Start at the first line of the material. Repeat each line exactly through the one containing "energy = 2.2 J/m² |", then stop.

- **Extracted records**:
—————

Simulation summary

| compound | symmetry | system | functional | remark | surface energy [J/m2] | lab value |
|---|---|---|---|---|---|---|
| (11-20) ordered Cd0.5Hg0.5S0.5Se0.5 surface | #160 | 8.4 Å thick film | PBE+D3 | doubtful: it includes the strain energy of another functional's geometry | 0.40 | - |
| (0001) corundum-type indium sesquioxide surface | - | 7.3 Å thick film | r²SCAN+D4 | - | 1.44 | - |
| Ga3As2Sb | P3m1 | (11-20) surface, 8.3 Å film | SevenNet-0 (machine-learned potential) | - | 0.43 | - |
| MgZnO2 | P3m1 | (11-20) surface, 8.2 Å film | DFT-PBEsol | - | 1.24 | - |
| (11-20) ordered InP0.6As0.4 surface | #160 | 4.3 Å thick film | PET-MAD-S 1.6 (machine-learned potential) | - | 0.55 | - |
| sodium thallide (NaTl) | #221 | (1 1 0) slab, 8.1 Å thick film | PBE+D3(BJ) | doubtful: it includes the strain energy of another functional's geometry | 0.51 | - |
| scandium orthoaluminate (ScAlO3) | #161 | (11-20) slab, 10.1 Å thick film | DFT (LDA) | - | 1.82 | - |
| lithium cobaltate (LiCoO2) | #123 | (1 1 0) slab, 4.2 Å thick film | SevenNet-0 (machine-learned potential) | - | 0.25 | - |
| (1 1 0) bcc molybdenum surface | - | 13.4 Å thick film | CHGNet 0.3.0 (machine-learned potential) | - | 1.93 | Mo (bcc, Im-3m): mean surface energy = 2.2 J/m² |
| carborundum (SiC) | #194 | (10-10) slab, 4.9 Å thick film | DFT (LDA) | doubtful: it includes the strain energy of another functional's geometry | 3.05 | SiC (hexagonal, P63mc): mean surface energy = 3 J/m² |
| silicon dioxide (SiO2) | #33 | (1 0 0) slab, 12.7 Å thick film | PBE+D3(BJ) | doubtful: it includes the strain energy of another functional's geometry | 2.09 | SiO2 (phase not stated): mean surface energy = 0.287 J/m² |
| osmium (Os) | #194 | (10-11) slab, 12.5 Å thick film | DFT-r2SCAN | - | 3.77 | - |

—————

- **Answer to the problem**:
Simulation summary

| compound | symmetry | system | functional | remark | surface energy [J/m2] | lab value |
|---|---|---|---|---|---|---|
| (11-20) ordered Cd0.5Hg0.5S0.5Se0.5 surface | #160 | 8.4 Å thick film | PBE+D3 | doubtful: it includes the strain energy of another functional's geometry | 0.40 | - |
| (0001) corundum-type indium sesquioxide surface | - | 7.3 Å thick film | r²SCAN+D4 | - | 1.44 | - |
| Ga3As2Sb | P3m1 | (11-20) surface, 8.3 Å film | SevenNet-0 (machine-learned potential) | - | 0.43 | - |
| MgZnO2 | P3m1 | (11-20) surface, 8.2 Å film | DFT-PBEsol | - | 1.24 | - |
| (11-20) ordered InP0.6As0.4 surface | #160 | 4.3 Å thick film | PET-MAD-S 1.6 (machine-learned potential) | - | 0.55 | - |
| sodium thallide (NaTl) | #221 | (1 1 0) slab, 8.1 Å thick film | PBE+D3(BJ) | doubtful: it includes the strain energy of another functional's geometry | 0.51 | - |
| scandium orthoaluminate (ScAlO3) | #161 | (11-20) slab, 10.1 Å thick film | DFT (LDA) | - | 1.82 | - |
| lithium cobaltate (LiCoO2) | #123 | (1 1 0) slab, 4.2 Å thick film | SevenNet-0 (machine-learned potential) | - | 0.25 | - |
| (1 1 0) bcc molybdenum surface | - | 13.4 Å thick film | CHGNet 0.3.0 (machine-learned potential) | - | 1.93 | Mo (bcc, Im-3m): mean surface energy = 2.2 J/m² |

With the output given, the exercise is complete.